### PROBLEM DETAILS
The answer must match the listing exactly, with every line written out again.

### DATA SHOWN
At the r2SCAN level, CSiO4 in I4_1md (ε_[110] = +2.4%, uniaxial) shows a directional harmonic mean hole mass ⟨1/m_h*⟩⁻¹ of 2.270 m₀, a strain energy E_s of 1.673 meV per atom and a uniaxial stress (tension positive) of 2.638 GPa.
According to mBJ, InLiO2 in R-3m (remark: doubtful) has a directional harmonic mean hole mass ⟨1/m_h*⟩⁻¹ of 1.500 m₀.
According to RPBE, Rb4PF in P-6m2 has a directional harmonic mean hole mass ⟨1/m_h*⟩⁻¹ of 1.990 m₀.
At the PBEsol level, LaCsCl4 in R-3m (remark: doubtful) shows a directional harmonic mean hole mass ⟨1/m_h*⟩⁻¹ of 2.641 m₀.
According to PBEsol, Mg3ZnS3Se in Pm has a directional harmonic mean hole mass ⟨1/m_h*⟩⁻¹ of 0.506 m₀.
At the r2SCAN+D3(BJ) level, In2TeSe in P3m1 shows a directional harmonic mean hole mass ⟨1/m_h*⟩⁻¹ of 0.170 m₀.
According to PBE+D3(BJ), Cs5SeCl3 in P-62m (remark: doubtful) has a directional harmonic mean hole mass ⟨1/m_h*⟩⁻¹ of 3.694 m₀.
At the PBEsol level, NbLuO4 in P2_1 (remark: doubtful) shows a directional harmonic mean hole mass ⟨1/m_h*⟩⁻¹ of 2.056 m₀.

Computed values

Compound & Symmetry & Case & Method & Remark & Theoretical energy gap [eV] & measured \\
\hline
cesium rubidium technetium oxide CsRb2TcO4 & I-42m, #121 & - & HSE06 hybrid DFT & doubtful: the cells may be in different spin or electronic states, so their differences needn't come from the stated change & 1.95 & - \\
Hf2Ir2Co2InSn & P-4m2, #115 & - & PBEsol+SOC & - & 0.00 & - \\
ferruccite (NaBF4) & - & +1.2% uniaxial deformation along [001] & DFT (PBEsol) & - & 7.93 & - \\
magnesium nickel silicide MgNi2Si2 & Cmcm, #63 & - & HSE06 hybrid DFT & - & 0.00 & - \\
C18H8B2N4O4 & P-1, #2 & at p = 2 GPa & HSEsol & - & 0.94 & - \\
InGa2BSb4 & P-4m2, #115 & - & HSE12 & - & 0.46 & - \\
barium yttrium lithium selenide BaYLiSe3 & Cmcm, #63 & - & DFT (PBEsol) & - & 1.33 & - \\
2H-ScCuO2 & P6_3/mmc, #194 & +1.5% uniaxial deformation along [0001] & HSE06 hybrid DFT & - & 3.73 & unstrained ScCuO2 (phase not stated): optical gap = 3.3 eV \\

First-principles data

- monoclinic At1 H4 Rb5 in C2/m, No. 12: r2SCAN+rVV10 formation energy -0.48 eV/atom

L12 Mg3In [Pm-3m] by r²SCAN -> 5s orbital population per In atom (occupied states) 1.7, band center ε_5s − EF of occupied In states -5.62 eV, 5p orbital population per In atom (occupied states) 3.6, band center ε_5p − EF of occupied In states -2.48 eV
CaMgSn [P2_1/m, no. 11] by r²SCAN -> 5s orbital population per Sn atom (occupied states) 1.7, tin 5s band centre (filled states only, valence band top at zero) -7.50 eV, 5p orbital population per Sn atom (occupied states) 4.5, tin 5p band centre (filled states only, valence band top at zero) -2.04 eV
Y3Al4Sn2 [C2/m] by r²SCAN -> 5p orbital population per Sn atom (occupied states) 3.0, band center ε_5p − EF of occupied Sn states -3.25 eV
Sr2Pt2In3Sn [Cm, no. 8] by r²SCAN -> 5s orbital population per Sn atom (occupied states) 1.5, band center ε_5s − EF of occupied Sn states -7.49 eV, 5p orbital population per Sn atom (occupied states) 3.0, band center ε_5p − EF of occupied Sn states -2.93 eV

### TASK ANSWER
At the r2SCAN level, CSiO4 in I4_1md (ε_[110] = +2.4%, uniaxial) shows a directional harmonic mean hole mass ⟨1/m_h*⟩⁻¹ of 2.270 m₀, a strain energy E_s of 1.673 meV per atom and a uniaxial stress (tension positive) of 2.638 GPa.
According to mBJ, InLiO2 in R-3m (remark: doubtful) has a directional harmonic mean hole mass ⟨1/m_h*⟩⁻¹ of 1.500 m₀.
According to RPBE, Rb4PF in P-6m2 has a directional harmonic mean hole mass ⟨1/m_h*⟩⁻¹ of 1.990 m₀.
At the PBEsol level, LaCsCl4 in R-3m (remark: doubtful) shows a directional harmonic mean hole mass ⟨1/m_h*⟩⁻¹ of 2.641 m₀.
According to PBEsol, Mg3ZnS3Se in Pm has a directional harmonic mean hole mass ⟨1/m_h*⟩⁻¹ of 0.506 m₀.
At the r2SCAN+D3(BJ) level, In2TeSe in P3m1 shows a directional harmonic mean hole mass ⟨1/m_h*⟩⁻¹ of 0.170 m₀.
According to PBE+D3(BJ), Cs5SeCl3 in P-62m (remark: doubtful) has a directional harmonic mean hole mass ⟨1/m_h*⟩⁻¹ of 3.694 m₀.
At the PBEsol level, NbLuO4 in P2_1 (remark: doubtful) shows a directional harmonic mean hole mass ⟨1/m_h*⟩⁻¹ of 2.056 m₀.

Computed values

Compound & Symmetry & Case & Method & Remark & Theoretical energy gap [eV] & measured \\
\hline
cesium rubidium technetium oxide CsRb2TcO4 & I-42m, #121 & - & HSE06 hybrid DFT & doubtful: the cells may be in different spin or electronic states, so their differences needn't come from the stated change & 1.95 & - \\
Hf2Ir2Co2InSn & P-4m2, #115 & - & PBEsol+SOC & - & 0.00 & - \\
ferruccite (NaBF4) & - & +1.2% uniaxial deformation along [001] & DFT (PBEsol) & - & 7.93 & - \\
magnesium nickel silicide MgNi2Si2 & Cmcm, #63 & - & HSE06 hybrid DFT & - & 0.00 & - \\
C18H8B2N4O4 & P-1, #2 & at p = 2 GPa & HSEsol & - & 0.94 & - \\
InGa2BSb4 & P-4m2, #115 & - & HSE12 & - & 0.46 & - \\
barium yttrium lithium selenide BaYLiSe3 & Cmcm, #63 & - & DFT (PBEsol) & - & 1.33 & - \\
2H-ScCuO2 & P6_3/mmc, #194 & +1.5% uniaxial deformation along [0001] & HSE06 hybrid DFT & - & 3.73 & unstrained ScCuO2 (phase not stated): optical gap = 3.3 eV \\

First-principles data

- monoclinic At1 H4 Rb5 in C2/m, No. 12: r2SCAN+rVV10 formation energy -0.48 eV/atom

L12 Mg3In [Pm-3m] by r²SCAN -> 5s orbital population per In atom (occupied states) 1.7, band center ε_5s − EF of occupied In states -5.62 eV, 5p orbital population per In atom (occupied states) 3.6, band center ε_5p − EF of occupied In states -2.48 eV
CaMgSn [P2_1/m, no. 11] by r²SCAN -> 5s orbital population per Sn atom (occupied states) 1.7, tin 5s band centre (filled states only, valence band top at zero) -7.50 eV, 5p orbital population per Sn atom (occupied states) 4.5, tin 5p band centre (filled states only, valence band top at zero) -2.04 eV
Y3Al4Sn2 [C2/m] by r²SCAN -> 5p orbital population per Sn atom (occupied states) 3.0, band center ε_5p − EF of occupied Sn states -3.25 eV
Sr2Pt2In3Sn [Cm, no. 8] by r²SCAN -> 5s orbital population per Sn atom (occupied states) 1.5, band center ε_5s − EF of occupied Sn states -7.49 eV, 5p orbital population per Sn atom (occupied states) 3.0, band center ε_5p − EF of occupied Sn states -2.93 eV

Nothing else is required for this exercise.